■ Task directions: Write out, word for word, only the lines from the one containing "Cd5S2SeTe2 (R3m, no." through the final line of the data.

■ Data segment:

Cd2ZnSe3 (I-4m2, no. 119), -1% isotropic strain within the (001) plane | MACE-MPA-0+D3(BJ) (machine-learned potential) | atomic volume: 27 A^3/atom
Cd5S2SeTe2 (R3m, no. 160), +1% isotropic strain within the (0001) plane | MACE-MPA-0 (machine-learned potential) | atomic volume: 32 A^3/atom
SnSiGe2 in Pmm2 by SevenNet-l3i5 (machine-learned potential) → SnGe–SiGe mixing energy (Pmma endmembers as reference) 48.91 meV atom⁻¹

■ Completed exercise:
Cd5S2SeTe2 (R3m, no. 160), +1% isotropic strain within the (0001) plane | MACE-MPA-0 (machine-learned potential) | atomic volume: 32 A^3/atom
SnSiGe2 in Pmm2 by SevenNet-l3i5 (machine-learned potential) → SnGe–SiGe mixing energy (Pmma endmembers as reference) 48.91 meV atom⁻¹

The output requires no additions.